How to complete this task - The answer should be a single number: how many lines in the material contain "obtain".

Task inputs -
Estimates, from a fitted model

compound | ML-estimated band gap [eV]
Sr₂La₄P₅: 0.77
Ba₄WN₄F₂: 2.48
Ca1.4Ba0.6CdAs2 [Cmc21]: 1.28
RbCuSe3P: 1.87
Rb₀.₁Cs₃.₉As₃BiSe₇: 1.12
Mn0.05Cd0.95F2: 6.32
Cd2ZnS0.6Se2.4: 2.09
BaAg₂GeS₂Se₂: 1.76
Ba0.7Sr4.3Mn5O13 [P4/m]: 1.63
LaZnO₂: 3.25
CsEr₀.₀₃Ho₀.₉₇CdTe₃: 1.78
MgTiSe₃: 0.69
CuP15: 1.34
GaLiP2S6: 3.10
Mo0.4W0.6S2: 2.03
TeP₂H₁₆C₆Br₂: 3.31
Au₂F₂O₃Sn: 1.77
Gd0.75Tb0.25Fe2BiSe6 [Pnma]: 0.52
Cu0.18Hf0.92Zr0.08Se2: 0.74
thallium(III) selenide: 1.08
PtSe: 0.76
Cd₀.₀₁In₀.₉₇Te₀.₀₃As₀.₉₉: 0.53
Sb₁.₉₆Bi₀.₀₄Se₃: 1.09
KInS3O8: 4.57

Estimates from a network trained on simulations for real and hypothetical materials (not simulated directly):

Calculations on orthorhombic GaAlSiO₅ (space group Pnma) (at 300 K) with ML-DFT-r2SCAN yield an isotopically pure lattice thermal conductivity of 10 W/(m K).
With ML-r²SCAN+U, we obtain for MoPO4 (space group Cmcm) (at 300 K) an isotopically pure lattice thermal conductivity of 26 W/(m K).
With ML-r²SCAN+rVV10, we obtain for monoclinic Mg₅P₂Te₂ (space group P2₁/m) (temperature: 300) a mean lattice thermal conductivity with one isotope of each element at 300 K by the Boltzmann equation in r2SCAN of 1.3 W/(m K).
Calculations on trigonal Ca₂HgSe₃ (space group P3̄m1) (at 300 K) with ML-DFT-r2SCAN yield an isotopically pure lattice thermal conductivity of 1.2 W/(m K).
With ML-DFT-r2SCAN, we obtain for trigonal K₂RbAcU₂O₉ (space group P31m) (at 300 K) an isotopically pure lattice thermal conductivity of 2.0 W/(m K).
Calculations on rhombohedral GdBiO₃ (space group R3c) (at 300 K) with ML-DFT-r2SCAN yield an isotopically pure lattice thermal conductivity of 3.2 W/(m K).
Calculations on tetragonal Ca₂BN₂H (space group I4/mmm) (at 300 K) with ML-DFT-r2SCAN yield an isotopically pure lattice thermal conductivity of 8 W/(m K).
With ML-r²SCAN+rVV10, we obtain for monoclinic Hg₂PdBr₆ (space group P2₁/c) (at 300 K) an isotopically pure lattice thermal conductivity of 0.4 W/(m K).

Properties predicted by machine learning for materials that may not exist

Formula	Space group	Method	Remark	Predicted band gap [eV]
Dy2MgS4	Fd-3m	ML-DFT-HSE06	4f levels left out	2.74
Mn3O16Pd8Ru	Pbcn	ML-DFT-HSE06	-	0.87
Mg3O6Te	Pna2_1	ML-DFT-HSE06	-	5.03
F3NiRb	Pm-3m	ML-DFT-HSE06	-	6.25
MgSe4Si2	Fd-3m	ML-DFT-HSE06	-	1.31
Zr3NbTe8	R-3m	ML-DFT-HSE06	-	0.00
Cl4InMnNa	P2_1/m	ML-DFT-HSE06	-	4.18
Al3FO4	Cmcm	ML-DFT-HSE06	-	7.17
Sc3Co2Sn5F25	Pbcm	ML-DFT-HSE06	-	4.05
Ra5FeN5	C2/m	ML-DFT-HSE06	-	0.00
BaF6In	P2/c	ML-DFT-HSE06	-	2.51
Bi16O48ScSr7	P-31m	ML-DFT-HSE06	-	0.00
Er3S6Sm	P2_1/m	ML-DFT-HSE06	4f levels left out	1.77
AgGaS4Zn2	I-42m	an ML model of an optimally tuned hybrid with spin-orbit coupling	-	3.17
Ga2Se4Yb	Cccm	ML-DFT-HSE06	-	1.78
As3Ca3La	R-3	ML-DFT-HSE06	-	1.67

{"formula": "silicon carbide(100) slab", "sg": "F-43m", "case": "from the bulk band edges", "xc": "ML-r²SCAN", "valence band maximum below the vacuum level [eV]": 6.2}
{"formula": "molybdenum trioxide(010) slab", "sg": "Ama2", "case": "from the bulk band edges", "xc": "ML-HSE06", "valence band maximum below the vacuum level [eV]": 9.3}
{"formula": "LiPr2AsO6", "sg": "P21/c", "case": "(010) surface, from the bulk band edges", "xc": "ML-r²SCAN", "remark": "4f levels left out", "valence band maximum below the vacuum level [eV]": 6.8}
{"formula": "yttrium copper zinc arsenide (YCuZnAs2)", "sg": "P3m1", "case": "(10-10)-oriented surface, from the bulk band edges", "xc": "ML-HSE06", "valence band maximum below the vacuum level [eV]": 3.9}
{"formula": "Al1 C1 Lu1 O1(0001) slab", "sg": "R-3m", "case": "from the bulk band edges", "xc": "ML-HSE06", "valence band maximum below the vacuum level [eV]": 3.3}
{"formula": "Dy2(CN2)3", "sg": "Pnma", "case": "(100) surface, from the bulk band edges", "xc": "ML-r²SCAN", "remark": "4f levels left out", "valence band maximum below the vacuum level [eV]": 6.4}
{"formula": "zinc selenide(10-10) slab", "sg": "P6422", "case": "from the bulk band edges", "xc": "ML-r2SCAN+rVV10", "valence band maximum below the vacuum level [eV]": 5.7}
{"formula": "In2 Li1 P1 Te2(114) slab", "sg": "I-4m2", "case": "from the bulk band edges", "xc": "ML-r2SCAN+rVV10", "valence band maximum below the vacuum level [eV]": 5.4}
{"formula": "O16 Si1 Zr7(10-1) slab", "sg": "P1", "case": "from the bulk band edges", "xc": "ML-HSE06", "valence band maximum below the vacuum level [eV]": 7.3}
{"formula": "LaIn(PO4)2", "sg": "P-3m1", "case": "(10-10) surface, from the bulk band edges", "xc": "ML-HSE06", "valence band maximum below the vacuum level [eV]": 9.6}
{"formula": "InRuO4", "sg": "P21/c", "case": "(210) surface, from the bulk band edges", "xc": "ML-r²SCAN", "valence band maximum below the vacuum level [eV]": 6.7}
{"formula": "Hf2 N2 S1(10-12) slab", "sg": "P63/mmc", "case": "from the bulk band edges", "xc": "ML-HSE06", "valence band maximum below the vacuum level [eV]": 4.3}
{"formula": "sodium niobium sulfide (NaNbS6)", "sg": "Cc", "case": "(010)-oriented surface, from the bulk band edges", "xc": "ML-HSE06", "valence band maximum below the vacuum level [eV]": 5.7}
{"formula": "bismuth nitride(0001) slab", "sg": "R3m", "case": "from the bulk band edges", "xc": "ML-HSE06", "valence band maximum below the vacuum level [eV]": 4.3}
{"formula": "MnZrO4", "sg": "P21/c", "case": "(110) surface, from the bulk band edges", "xc": "ML-HSE06", "valence band maximum below the vacuum level [eV]": 8.5}
{"formula": "bismuth tin oxide (Bi2SnO4)", "sg": "P4/ncc", "case": "(001)-oriented surface, from the bulk band edges", "xc": "ML-r²SCAN", "valence band maximum below the vacuum level [eV]": 4.3}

Pm-3m SrHg(110) on Amm2 BaTiO3(010) by ML-r2SCAN+rVV10 (remark: this method failed a lab check) -> work of separation (WoS) 1.57 J/m²
matlockite-type PbBrF (001)/hexagonal BeO (11-20) junction by ML-r2SCAN+rVV10 (remark: this method failed a lab check) -> work of separation (WoS) 0.27 J/m²
ferroelectric orthorhombic HfO2 (100)/rhombohedral B (10-11) junction by ML-r2SCAN+rVV10 (remark: this method failed a lab check) -> work of separation (WoS) 2.86 J/m²
cubic SrO (100)/rhombohedral Ga2O3 (0001) junction by ML-r2SCAN+rVV10 (remark: this method failed a lab check) -> work of separation (WoS) 1.58 J/m²
α-Co2Si (100)/tetragonal MgF2 (100) junction by ML-r2SCAN+rVV10 (remark: this method failed a lab check) -> work of separation (WoS) 0.72 J/m²
monoclinic Ni3Sn4 (100)/tetragonal Hg2GeSe4 (001) junction by ML-r2SCAN+rVV10 (remark: this method failed a lab check) -> work of separation (WoS) 1.53 J/m²
bct In (110)/orthorhombic SrN6 (001) junction by ML-r2SCAN+rVV10 (remark: this method failed a lab check) -> work of separation (WoS) 0.33 J/m²
cubic LaB6 (111)/orthorhombic Pd3B (001) junction by ML-r2SCAN+rVV10 (remark: this method failed a lab check) -> work of separation (WoS) 2.54 J/m²
pyrite CuS2 (110)/hexagonal BN (0001) junction by ML-r2SCAN+rVV10 (remark: this method failed a lab check) -> work of separation (WoS) 0.31 J/m²
B2 HoHg (110)/tetragonal CdZnTe2 (100) [zincblende (110)] junction, lattice match 2 by ML-r2SCAN+rVV10 (remark: this method failed a lab check) -> work of separation (WoS) 1.26 J/m²
orthorhombic Pd3Te2 (010)/t-HfO2 (100) junction, lattice match 3 by ML-r2SCAN+rVV10 (remark: this method failed a lab check) -> work of separation (WoS) 0.99 J/m²
trigonal Sb2Te (0001)/orthorhombic GeSe (100) junction, lattice match 3 by ML-r2SCAN+rVV10 (remark: this method failed a lab check) -> work of separation (WoS) 0.36 J/m²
Estimates, from a fitted model

Each compound, then its ML-estimated lattice constant a [nm]
PdLuTi (space group F-43m, no. 216), 0.677
Ti0.65W0.35B2 (space group P6/mmm, no. 191), 0.3160
TaPt2Si (space group Fm-3m, no. 225), 0.645
Nb8.36Fe4.64 (space group R-3m, no. 166), 0.5036
Ho2NiS4 (space group Fd-3m, no. 227), 0.895
ZnSr2O3F (space group I4/mmm, no. 139), 0.3769
AgFeSeF (space group P4/nmm, no. 129), 0.3840
Gd4Mo7Sb6 (space group Im-3m), 0.735
Ca4InMn2Ag (space group F-43m, no. 216), 0.844
AlTbTe (space group P-62m, no. 189), 0.5410
PtIn (space group P213, no. 198), 0.5098
Sr7As23Ag44 (space group Fm-3m, no. 225), 1.009
Na3RbSiTe4 (space group I41/a, no. 88), 1.152
InFeRh3S7 (space group P63), 0.895
Nd0.9Pr0.1Co1.71As2 (space group I4/mmm, no. 139), 0.4060
Ca3.77Y0.23Bi3 (space group I-43d), 1.042
Ba2Ca2FeF11 (space group P32), 0.777
Ca3Ba2Si3H2O12 (space group P42/n, no. 86), 0.863
Fe3TmB2 (space group P6/mmm, no. 191), 0.5122
CaZr10Sb5 (space group I4/mcm, no. 140), 0.920
Na3SbO3 (space group P213), 0.848
FeDyPO (space group P4/nmm, no. 129), 0.3812
Nb3SiS6 (space group P63/mcm, no. 193), 0.661
LiBr0.7N0.3O3 (space group R-3c, no. 167), 0.744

Machine-learning estimates for materials that may not exist (not first-principles results).

[ML-r2SCAN with HSE06 band edges] RuBrF4 (P1, #1), vacant Br site (VBr), optimal growth conditions for forming the defect (remark: further charges may be stable): defect formation energy with EF halfway between the VBM and CBM = 0.69 eV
Estimates, from a fitted model

# ML-estimated atomic volume [Å³]; ML-estimated coefficient of thermal conductivity [W/(m K)]
Eu5Ga4, 28.8, 1.22
Ba2Nd6CrTe3O11, 18.69, 1.52
BaFe2H12Si2O14, 9.20, 2.23
Er3FGe3O10, 12.51, 2.49
CdGa1.7In0.3S4 (No. 82), 22.8, 2.16
LaNiOZn, 16.33, 10.7
O12P4Zr, 13.85, 3.52
CsRh5Se8, 20.5, 1.95
O4Rb2Te, 19.49, 1.53
In3Sr, 28.2, 21.7
AgCdO4P, 12.98, 1.78
I4/mmm RbKO, 22.9, 1.49
CrCa3S2O4, 15.52, 2.74
BaTi(GeO3)3, 14.12, 2.05
Br2FeH6P2S2Ti6, 13.11, 2.56
Tl3.9Rb0.1SnO4 (No. 19), 20.7, 0.86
According to ML-r²SCAN, amorphous Ge25As7Se49S19 (remark: a learned potential made the glass) has an ε$_s$ of 7.6.
According to ML-r²SCAN, a-Zn$_{0.37}$Sn$_{0.24}$Si$_{0.22}$Ga$_{0.17}$O$_x$ (remark: a learned potential made the glass) has an ε$_s$ of 10.9.
At the ML-r²SCAN level, amorphous Si77Ge15Zr8 oxide (remark: a learned potential made the glass) shows an ε$_s$ of 4.57.
According to ML-r²SCAN, a-Si-B-O-N (cation ratio Si:B = 91:9, N/(N+O) = 0.4) (remark: a learned potential made the glass) has an ε$_s$ of 5.39.
According to ML-r²SCAN, a-Hf$_{0.56}$Nb$_{0.34}$Ti$_{0.1}$O$_x$ (remark: a learned potential made the glass) has an ε$_s$ of 20.8.
At the ML-r²SCAN level, a-Ta$_{0.57}$Bi$_{0.29}$Ti$_{0.14}$O$_x$ (remark: a learned potential made the glass) shows an ε$_s$ of 23.8.
At the ML-r²SCAN level, a-GaNbO$_x$ (Ga:Nb = 95:5) (remark: a learned potential made the glass) shows an ε$_s$ of 11.7.
At the ML-r²SCAN level, a-PbLaLuO$_x$ (Pb:La:Lu = 78:14:8) (remark: a learned potential made the glass) shows an ε$_s$ of 19.0.
According to ML-r²SCAN, amorphous Zn36Si47Te17 (remark: a learned potential made the glass) has an ε$_s$ of 16.0.
According to ML-r²SCAN, a-Zr$_{0.71}$La$_{0.16}$Al$_{0.13}$O$_x$ (remark: a learned potential made the glass) has an ε$_s$ of 22.4.
At the ML-r²SCAN level, a-Hf-Bi-Zr-O-N (cation ratio Hf:Bi:Zr = 48:31:21, N/(N+O) = 0.5) (remark: a learned potential made the glass) shows an ε$_s$ of 27.8.
At the ML-r²SCAN level, amorphous arsenic-tellurium (25 at.% As and 75 at.% Te) (remark: a learned potential made the glass) shows an ε$_s$ of 31.2.
At the ML-r²SCAN level, amorphous silicon zirconium oxide (Zr/(Si+Zr) = 0.4) (remark: a learned potential made the glass) shows an ε$_s$ of 8.5.
At the ML-r²SCAN level, a-SiAlLaO$_x$ (Si:Al:La = 95:4:1) (remark: a learned potential made the glass) shows an ε$_s$ of 3.97.
At the ML-r²SCAN level, a-Ag–Ge–Te–Se (11 at.% Ag, 15 at.% Ge, 27 at.% Te and 47 at.% Se) (remark: a learned potential made the glass) shows an ε$_s$ of 19.3.
According to ML-r²SCAN, a-In–Ge–Sb–Se (6 at.% In, 42 at.% Ge, 17 at.% Sb and 35 at.% Se) (remark: a learned potential made the glass) has an ε$_s$ of 26.5.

Predictions of a model fitted to DFT for known or invented materials (not simulated directly):

crystal  space group  theory  result
C10H10BrRuO3S  P-1  ML-r²SCAN with spin–orbit coupling  spin-splitting energy ΔE (VB) 0.00 meV
Cs2NpO2(SeO4)2  P2_1/c, no. 14  ML-r²SCAN+U  predicted lowest direct bandgap 2.28 eV
SrZrV2O8 (strontium zirconium vanadium oxide)  P-3m1, no. 164  ML-r²SCAN shifted to the HSE06 gap  Abbe number (ν_d) 25.2
In0.25Ga0.75As/AlAs0.875P0.125 on InP(110)  -  ML-HSE06 with spin–orbit coupling  predicted energy gap of AlAs0.875P0.125 1.72 eV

Response to this exercise - 4